> _What you need to do_:
For this exercise, reproduce the entries below exactly, but only from the line containing "ML-HSE06 predicts that" through the line containing "ML-HSE06+SOC gives MgS0.25Te0.75/InSb", both included.

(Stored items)
# Neural-network predictions

an ML model of a dielectric-dependent hybrid+SOC predicts that the SrSnO3–BaTi0.25Ge0.75O3 heterointerface (substrate: SrSnO3(001)) (remark: this method failed a lab check) has a conduction band offset ΔE_c (positive if lower in SrSnO3) of -0.50 eV.

ML-r2SCAN gives Ba3GeAs in P21/m a bulk elastic modulus of 24.6 GPa.

ML-r²SCAN+rVV10 with HSE06 band edges predicts that a Zr_Ga center in Ga4Sb3As in I-42m (at the defect's most favorable μ limit) (remark: further charges may be stable) has a midgap formation energy of 2.42 eV.

ML-HSE06 predicts that a Co_B center in boron thiophosphate (BPS4) in I222 (remark: further charges may be stable) has a charge-state transition level (0/1-) referenced to the VBM of 1.05 eV.

ML-HSE06+SOC gives MgS0.25Te0.75/InSb on In0.0625Ga0.9375Sb(001) (remark: this method failed a lab check) a valence band offset ΔE_v (positive if lower in InSb) of -1.70 eV.

an ML model of the study of adsorption in HSE06+D4 (starting from r²SCAN's structures) predicts that the (101) surface plane of Os4BaSi4 in I4/m has a HSE06-D4 E_ad of H of -1.00 eV.

ML-r2SCAN predicts that the (201) surface plane of Ga3Gd3Sm6CS2 in Cmmm has an electron work function of 3.08 eV.

ML-r²SCAN+rVV10 predicts that MgAg2SiTe4 in I-42m has an average lattice thermal conductivity κ_L at 300 K without isotope scattering (Boltzmann transport equation, r2SCAN) of 1.02 W/m·K.

ML-HSE06 gives the (101) surface plane of GaSbS3 in Pnma (from the bulk band edges) a valence band maximum below the vacuum level of 6.00 eV.

ML-r2SCAN gives Nb3In on AlGaN2(10-10) a specific interfacial energy of 1.10 J/m².

ML-r2SCAN predicts that a film of MoNb on SiO2 (remark: a learned potential made the glass; this method failed a lab check) has an effective work function of 3.93 eV.

ML-r2SCAN gives Er3Si5 on a Cd2SeTe(110) substrate a specific interfacial energy of -0.31 J/m².

ML-DD-r²SCANH with spin-orbit coupling gives Sn5Rb6Cs4Se15 in C2/m a predicted band gap E_g of 3.42 eV.

ML-r²SCAN+rVV10 predicts that the hexagonal VB2(10-12)/cubic SrTiO3(100) interface, lattice match 3 (remark: this method failed a lab check) has an interfacial work of separation of 2.59 J/m².

ML-r2SCAN predicts that the (13-1) surface plane of Bi2InN in P1 has an electron work function of 3.94 eV.

ML-r²SCAN+U predicts that YGeGaO5 in Pbam (at 300 K) has a κ_L (isotopically pure) of 8.9 W/m·K.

> _Solved exercise_:
ML-HSE06 predicts that a Co_B center in boron thiophosphate (BPS4) in I222 (remark: further charges may be stable) has a charge-state transition level (0/1-) referenced to the VBM of 1.05 eV.

ML-HSE06+SOC gives MgS0.25Te0.75/InSb on In0.0625Ga0.9375Sb(001) (remark: this method failed a lab check) a valence band offset ΔE_v (positive if lower in InSb) of -1.70 eV.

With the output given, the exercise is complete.